### WHAT THE TASK ASKS
Below are the entries; determine how many of their lines contain the string "most" and give that figure alone.

[Collected data entries]
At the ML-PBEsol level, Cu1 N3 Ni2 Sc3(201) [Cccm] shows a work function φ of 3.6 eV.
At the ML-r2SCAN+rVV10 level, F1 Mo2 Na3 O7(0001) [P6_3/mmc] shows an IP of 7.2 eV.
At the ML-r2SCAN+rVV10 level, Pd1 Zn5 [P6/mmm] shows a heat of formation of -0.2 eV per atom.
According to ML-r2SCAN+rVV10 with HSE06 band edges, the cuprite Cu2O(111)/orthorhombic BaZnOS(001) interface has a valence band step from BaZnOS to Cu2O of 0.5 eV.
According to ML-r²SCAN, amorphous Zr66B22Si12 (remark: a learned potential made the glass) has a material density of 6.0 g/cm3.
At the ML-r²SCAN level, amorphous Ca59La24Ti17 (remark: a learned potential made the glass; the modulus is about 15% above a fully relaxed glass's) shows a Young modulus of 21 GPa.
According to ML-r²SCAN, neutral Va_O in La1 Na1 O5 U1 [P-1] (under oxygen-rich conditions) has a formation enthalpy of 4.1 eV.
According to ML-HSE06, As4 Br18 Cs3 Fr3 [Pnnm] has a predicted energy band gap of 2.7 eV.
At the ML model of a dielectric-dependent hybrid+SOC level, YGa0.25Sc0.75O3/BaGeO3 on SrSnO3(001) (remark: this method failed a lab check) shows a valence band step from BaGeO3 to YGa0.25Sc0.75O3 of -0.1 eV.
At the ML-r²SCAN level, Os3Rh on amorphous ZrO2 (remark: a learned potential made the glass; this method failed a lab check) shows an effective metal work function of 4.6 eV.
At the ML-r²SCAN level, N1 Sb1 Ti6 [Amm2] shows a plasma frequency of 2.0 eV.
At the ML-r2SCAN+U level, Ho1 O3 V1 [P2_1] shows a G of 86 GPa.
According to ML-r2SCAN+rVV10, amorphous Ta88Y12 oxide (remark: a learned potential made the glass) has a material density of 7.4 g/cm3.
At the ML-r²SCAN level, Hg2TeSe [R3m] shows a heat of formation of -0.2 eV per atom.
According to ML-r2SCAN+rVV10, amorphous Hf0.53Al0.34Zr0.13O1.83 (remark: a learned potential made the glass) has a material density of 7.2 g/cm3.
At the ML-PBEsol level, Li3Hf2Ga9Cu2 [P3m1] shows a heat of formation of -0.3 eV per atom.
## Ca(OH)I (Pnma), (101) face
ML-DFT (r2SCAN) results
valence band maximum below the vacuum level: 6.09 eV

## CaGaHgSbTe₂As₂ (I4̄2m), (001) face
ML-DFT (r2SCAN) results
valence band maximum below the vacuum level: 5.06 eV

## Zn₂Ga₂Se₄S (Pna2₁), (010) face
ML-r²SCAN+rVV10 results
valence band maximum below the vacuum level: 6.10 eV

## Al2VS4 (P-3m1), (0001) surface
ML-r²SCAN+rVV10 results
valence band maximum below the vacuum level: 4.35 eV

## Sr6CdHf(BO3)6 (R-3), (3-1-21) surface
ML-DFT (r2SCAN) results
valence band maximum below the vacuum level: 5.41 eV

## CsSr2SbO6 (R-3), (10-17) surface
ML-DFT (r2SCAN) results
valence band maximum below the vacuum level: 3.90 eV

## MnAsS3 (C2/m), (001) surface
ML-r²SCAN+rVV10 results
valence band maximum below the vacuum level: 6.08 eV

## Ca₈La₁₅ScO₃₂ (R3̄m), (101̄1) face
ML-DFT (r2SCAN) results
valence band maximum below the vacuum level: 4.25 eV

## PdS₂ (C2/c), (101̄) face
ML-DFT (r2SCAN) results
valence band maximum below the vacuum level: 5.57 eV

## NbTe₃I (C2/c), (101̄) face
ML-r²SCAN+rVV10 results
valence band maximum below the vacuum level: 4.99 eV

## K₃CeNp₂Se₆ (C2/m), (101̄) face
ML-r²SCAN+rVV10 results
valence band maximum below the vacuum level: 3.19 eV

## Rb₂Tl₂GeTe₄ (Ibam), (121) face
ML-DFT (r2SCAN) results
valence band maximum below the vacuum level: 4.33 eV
---
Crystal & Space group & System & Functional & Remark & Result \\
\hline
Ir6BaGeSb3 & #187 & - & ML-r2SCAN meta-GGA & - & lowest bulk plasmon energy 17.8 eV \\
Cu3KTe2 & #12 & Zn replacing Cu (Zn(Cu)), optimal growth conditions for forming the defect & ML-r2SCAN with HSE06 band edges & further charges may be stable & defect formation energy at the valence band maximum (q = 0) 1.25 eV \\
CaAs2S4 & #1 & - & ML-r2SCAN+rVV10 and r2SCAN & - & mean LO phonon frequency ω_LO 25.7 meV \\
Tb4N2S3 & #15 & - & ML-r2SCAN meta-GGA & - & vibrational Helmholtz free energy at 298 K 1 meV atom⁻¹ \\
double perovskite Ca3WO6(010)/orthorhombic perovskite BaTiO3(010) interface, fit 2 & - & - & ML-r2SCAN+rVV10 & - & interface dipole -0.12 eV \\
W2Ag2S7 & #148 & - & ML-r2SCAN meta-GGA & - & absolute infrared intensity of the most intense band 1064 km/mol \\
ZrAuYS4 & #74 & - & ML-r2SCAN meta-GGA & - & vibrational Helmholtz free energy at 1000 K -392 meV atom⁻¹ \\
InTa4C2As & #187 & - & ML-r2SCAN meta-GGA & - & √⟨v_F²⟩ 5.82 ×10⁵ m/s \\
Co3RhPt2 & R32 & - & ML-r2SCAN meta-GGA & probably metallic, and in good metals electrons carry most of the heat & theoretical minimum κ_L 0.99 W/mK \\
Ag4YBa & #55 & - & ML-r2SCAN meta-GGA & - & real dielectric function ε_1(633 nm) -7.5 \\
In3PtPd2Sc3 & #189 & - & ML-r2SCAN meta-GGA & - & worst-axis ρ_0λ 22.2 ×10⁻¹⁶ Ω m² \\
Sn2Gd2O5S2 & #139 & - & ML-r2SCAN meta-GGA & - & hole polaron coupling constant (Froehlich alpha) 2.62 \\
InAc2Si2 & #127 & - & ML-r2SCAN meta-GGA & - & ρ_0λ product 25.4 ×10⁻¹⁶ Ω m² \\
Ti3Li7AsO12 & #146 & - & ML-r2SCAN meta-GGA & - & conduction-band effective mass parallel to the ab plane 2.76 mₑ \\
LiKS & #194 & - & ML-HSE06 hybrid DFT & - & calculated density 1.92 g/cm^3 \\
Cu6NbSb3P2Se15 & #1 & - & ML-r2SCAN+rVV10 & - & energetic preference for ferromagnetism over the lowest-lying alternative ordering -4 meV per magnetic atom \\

### COMPLETED EXERCISE
2